(Problem details):
Copy out each line below in which the string "covered" appears.

(Stored entries):
# Learned estimates of DFT results for real and hypothetical materials

crystal	functional	remark	WF_eff [eV]
CrSb/a-Al2O3	ML-r2SCAN	a learned potential made the glass; this method failed a lab check	4.7
Al3W/a-HfO2	ML-r2SCAN	a learned potential made the glass; this method failed a lab check	3.5
BaRe/a-SiO2	ML-r2SCAN	a learned potential made the glass; this method failed a lab check	2.8
crystalline Ti3WN4/a-HfO2, with 4.5 O/nm² at the interface	ML-r2SCAN	a learned potential made the glass; this method failed a lab check	4.9
Al3Pd/a-ZrO2	ML-r2SCAN	a learned potential made the glass; this method failed a lab check	3.6
TlMo on amorphous ZrO2	ML-r2SCAN	a learned potential made the glass; this method failed a lab check	4.0
Pt3Be on amorphous ZrO2	ML-r2SCAN	a learned potential made the glass; this method failed a lab check	4.9
AuRu/a-HfO2	ML-r2SCAN	a learned potential made the glass; this method failed a lab check	4.7
In3Ni/a-ZrO2	ML-r2SCAN	a learned potential made the glass; this method failed a lab check	4.0
TiSi3/a-HfO2, with 4.5 O/nm² at the interface	ML-r2SCAN	a learned potential made the glass; this method failed a lab check	3.9
crystalline TaYN2/a-Al2O3, with 7 O/nm² at the interface	ML-r2SCAN	a learned potential made the glass; this method failed a lab check	4.1
PdBi/a-HfO2	ML-r2SCAN	a learned potential made the glass; this method failed a lab check	4.4
MnCr/a-HfO2	ML-r2SCAN	a learned potential made the glass; this method failed a lab check	4.0
Co3Fe on amorphous HfO2 with 2 O/nm² between them	ML-r2SCAN	a learned potential made the glass; this method failed a lab check	4.5
crystalline Ag3Hf/a-HfO2	ML-r2SCAN	a learned potential made the glass; this method failed a lab check	3.8
La on amorphous Al2O3	ML-r2SCAN	a learned potential made the glass; this method failed a lab check	3.5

ML-r2SCAN predicts that orthorhombic Nb₃CuC (space group Cmcm) has an interband ε_2 at 1 eV of 39. ML-r2SCAN gives CdAu5Al (space group P4/mmm) an interband ε_2 at 1 eV of 29.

Formula; Space group; System; Method; Remark; Result
La3SrPt; C2/m; -; ML-r²SCAN+rVV10; -; modulus of elasticity in shear 12.9 GPa
monoclinic B2F12Se2TlY3; P2/m; -; ML-DFT-r2SCAN; -; electron band mass 1.37 m₀
cubic Be4RuSi6Ti5; Pn-3; -; ML-DFT-r2SCAN; -; modulus of elasticity in shear 113 GPa
triclinic ordered NO2Br0.5Cl2.5; P-1; -; ML-r²SCAN+rVV10; -; electron band mass 3.7 m₀
monoclinic K4O4Ti; Pm; -; ML-DFT-HSE06; -; predicted bandgap 4.76 eV
a-ZrO2 covered by Sr3Al; -; -; ML-DFT-r2SCAN; a learned potential made the glass; work of separation W_sep without relaxation 3.03 J/m²
trigonal Se2Sn; P-3m1; Ti-for-Sn substitution; ML-DFT-HSE06; further charges may be stable; E(+1/0) - E_VBM 0.03 eV
a-Al2O3 covered by crystalline Ni3Ir; -; -; ML-DFT-r2SCAN; "a learned potential made the glass; this method failed a lab check"; Φm,eff 4.99 eV
a-SiO2/(Ti,Lu)Ox/a-HfO2 (Ti:Lu = 75:25 in the interlayer); -; -; ML-DFT-r2SCAN; "a learned potential made the glass; this method failed a lab check; the HfO2 is largely crystalline"; Vth shift -0.063 V
BiRu2Zn; P4mm; -; ML-DFT-HSE06; -; predicted bandgap 0.00 eV
cubic BeN8Ni8Si7; F-43m; (310)-oriented surface; ML-DFT-r2SCAN; -; specific surface energy 1.68 J/m²
a-Ge–Sb–Te–Se (17 at.% Ge, 25 at.% Sb, 11 at.% Te and 47 at.% Se); -; -; ML-r²SCAN+D3; a learned potential made the glass; energy of formation per atom -0.13 eV per atom
Nb2O(PO4)2; Cmce; Nb on P's site; ML-r²SCAN with HSE06 band edges; further charges may be stable; E(+1/0) - E_VBM 0.48 eV
tetragonal GaInMgTe4; I-4; (110)-oriented surface; ML-DFT-r2SCAN; -; specific surface energy 0.40 J/m²
KNbO3/BaZrO3 heterostructure, coherently strained to (001)-oriented GdScO3; -; -; an ML model of a dielectric-dependent hybrid + spin-orbit coupling; this method failed a lab check; Ec(second layer) - Ec(first layer) 2.03 eV
a-Ga–As–Te (16 at.% Ga, 11 at.% As and 73 at.% Te); -; -; ML-r²SCAN with HSE06's shift; "a learned potential made the glass; this method failed a lab check"; predicted optical band gap (Tauc) 0.68 eV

(Solved problem):
a-ZrO2 covered by Sr3Al; -; -; ML-DFT-r2SCAN; a learned potential made the glass; work of separation W_sep without relaxation 3.03 J/m²
a-Al2O3 covered by crystalline Ni3Ir; -; -; ML-DFT-r2SCAN; "a learned potential made the glass; this method failed a lab check"; Φm,eff 4.99 eV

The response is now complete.